_Task item_
Please reproduce each of the entries below exactly as they appear.

Excerpts from a dataset:
----------------------------------------

Al 2.821 5.348 9.881
N 4.707 5.348 9.902
Al 7.791 5.35 9.876
N 9.679 5.349 9.898
Al 7.791 8.448 9.876
N 9.679 8.449 9.898
Al 2.821 8.45 9.881
N 4.707 8.45 9.902
Al 0.341 2.244 11.664
N 2.231 2.244 11.687
Al 5.307 2.244 11.683
N 7.202 2.244 11.685
N 2.231 5.348 11.694
Al 0.34 5.358 11.673
Al 5.308 5.352 11.683
N 7.203 5.352 11.685
Al 0.34 8.441 11.673
Al 5.308 8.447 11.683
N 7.203 8.447 11.685
N 2.231 8.451 11.694
Al 2.823 3.794 12.566
N 4.718 3.797 12.585
Al 7.787 3.8 12.552
N 9.687 3.794 12.563
Al 2.823 6.899 12.581
N 4.721 6.899 12.589
Al 7.79 6.899 12.576
N 9.692 6.899 12.592
Al 2.823 10.004 12.567
N 4.718 10.002 12.585
Al 7.787 9.998 12.552
N 9.687 10.005 12.563
Al 0.343 3.827 14.313
Al 0.342 9.972 14.313
N 2.229 3.784 14.382
Al 5.308 3.811 14.364
N 7.216 3.81 14.358
Al 0.343 6.9 14.373
N 2.233 6.899 14.383
Al 5.312 6.9 14.375
N 7.216 6.899 14.379
N 2.229 10.015 14.382
Al 5.308 9.988 14.364
N 7.216 9.989 14.358
Al 7.697 2.244 15.217
Al 2.868 2.244 15.269
N 4.769 2.244 15.268
N 4.723 5.347 15.274
N 9.701 5.327 15.285
Al 2.826 5.351 15.283
Al 7.795 5.354 15.281
Al 2.826 8.448 15.283
Al 7.795 8.446 15.281
N 4.723 8.452 15.274
N 9.701 8.472 15.285
Sc 0.244 2.244 16.999
N 7.306 2.244 17.05
N 2.309 2.244 17.058
Al 5.332 2.244 17.076
N 2.249 5.347 17.072
Al 0.355 5.373 17.093
Al 5.313 5.355 17.072
N 7.206 5.356 17.062
Al 0.355 8.427 17.093
Al 5.313 8.445 17.072
N 7.206 8.444 17.062
N 2.249 8.453 17.072
Al 2.852 3.8 17.979
N 4.757 3.795 17.967
Al 7.785 3.835 17.999
N 9.667 3.89 18.031
Al 2.834 6.9 17.981
N 4.727 6.9 17.968
Al 7.801 6.9 17.975
N 9.699 6.9 17.972
N 9.667 9.909 18.031
Al 2.852 9.999 17.979
N 4.757 10.005 17.967
Al 7.785 9.964 17.999
Al 0.346 3.813 19.804
N 2.245 3.798 19.759
Al 5.312 3.797 19.782
N 7.206 3.796 19.773
Al 0.337 6.9 19.783
N 2.237 6.9 19.761
Al 5.315 6.9 19.772
N 7.215 6.9 19.76
Al 0.346 9.987 19.804
N 2.245 10.002 19.759
Al 5.312 10.002 19.782
N 7.206 10.004 19.773
Al 2.83 2.244 20.662
N 4.723 2.244 20.659
Al 7.804 2.244 20.666
N 9.701 2.244 20.661
Al 2.831 5.351 20.663
N 4.724 5.351 20.658
Al 7.804 5.351 20.67
N 9.697 5.357 20.681
Al 2.831 8.449 20.663
N 4.724 8.449 20.658
Al 7.803 8.448 20.67
N 9.697 8.443 20.681
N 2.227 2.245 22.446
N 7.201 2.245 22.449
N 2.229 5.349 22.448
N 2.229 8.452 22.448
Al 0.341 2.245 22.472
Al 5.313 2.245 22.466
Al 5.312 5.349 22.467
N 7.199 5.35 22.451
Al 0.342 5.352 22.48
Al 0.342 8.448 22.48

----------------------------------------

_Response below_
Al 2.821 5.348 9.881
N 4.707 5.348 9.902
Al 7.791 5.35 9.876
N 9.679 5.349 9.898
Al 7.791 8.448 9.876
N 9.679 8.449 9.898
Al 2.821 8.45 9.881
N 4.707 8.45 9.902
Al 0.341 2.244 11.664
N 2.231 2.244 11.687
Al 5.307 2.244 11.683
N 7.202 2.244 11.685
N 2.231 5.348 11.694
Al 0.34 5.358 11.673
Al 5.308 5.352 11.683
N 7.203 5.352 11.685
Al 0.34 8.441 11.673
Al 5.308 8.447 11.683
N 7.203 8.447 11.685
N 2.231 8.451 11.694
Al 2.823 3.794 12.566
N 4.718 3.797 12.585
Al 7.787 3.8 12.552
N 9.687 3.794 12.563
Al 2.823 6.899 12.581
N 4.721 6.899 12.589
Al 7.79 6.899 12.576
N 9.692 6.899 12.592
Al 2.823 10.004 12.567
N 4.718 10.002 12.585
Al 7.787 9.998 12.552
N 9.687 10.005 12.563
Al 0.343 3.827 14.313
Al 0.342 9.972 14.313
N 2.229 3.784 14.382
Al 5.308 3.811 14.364
N 7.216 3.81 14.358
Al 0.343 6.9 14.373
N 2.233 6.899 14.383
Al 5.312 6.9 14.375
N 7.216 6.899 14.379
N 2.229 10.015 14.382
Al 5.308 9.988 14.364
N 7.216 9.989 14.358
Al 7.697 2.244 15.217
Al 2.868 2.244 15.269
N 4.769 2.244 15.268
N 4.723 5.347 15.274
N 9.701 5.327 15.285
Al 2.826 5.351 15.283
Al 7.795 5.354 15.281
Al 2.826 8.448 15.283
Al 7.795 8.446 15.281
N 4.723 8.452 15.274
N 9.701 8.472 15.285
Sc 0.244 2.244 16.999
N 7.306 2.244 17.05
N 2.309 2.244 17.058
Al 5.332 2.244 17.076
N 2.249 5.347 17.072
Al 0.355 5.373 17.093
Al 5.313 5.355 17.072
N 7.206 5.356 17.062
Al 0.355 8.427 17.093
Al 5.313 8.445 17.072
N 7.206 8.444 17.062
N 2.249 8.453 17.072
Al 2.852 3.8 17.979
N 4.757 3.795 17.967
Al 7.785 3.835 17.999
N 9.667 3.89 18.031
Al 2.834 6.9 17.981
N 4.727 6.9 17.968
Al 7.801 6.9 17.975
N 9.699 6.9 17.972
N 9.667 9.909 18.031
Al 2.852 9.999 17.979
N 4.757 10.005 17.967
Al 7.785 9.964 17.999
Al 0.346 3.813 19.804
N 2.245 3.798 19.759
Al 5.312 3.797 19.782
N 7.206 3.796 19.773
Al 0.337 6.9 19.783
N 2.237 6.9 19.761
Al 5.315 6.9 19.772
N 7.215 6.9 19.76
Al 0.346 9.987 19.804
N 2.245 10.002 19.759
Al 5.312 10.002 19.782
N 7.206 10.004 19.773
Al 2.83 2.244 20.662
N 4.723 2.244 20.659
Al 7.804 2.244 20.666
N 9.701 2.244 20.661
Al 2.831 5.351 20.663
N 4.724 5.351 20.658
Al 7.804 5.351 20.67
N 9.697 5.357 20.681
Al 2.831 8.449 20.663
N 4.724 8.449 20.658
Al 7.803 8.448 20.67
N 9.697 8.443 20.681
N 2.227 2.245 22.446
N 7.201 2.245 22.449
N 2.229 5.349 22.448
N 2.229 8.452 22.448
Al 0.341 2.245 22.472
Al 5.313 2.245 22.466
Al 5.312 5.349 22.467
N 7.199 5.35 22.451
Al 0.342 5.352 22.48
Al 0.342 8.448 22.48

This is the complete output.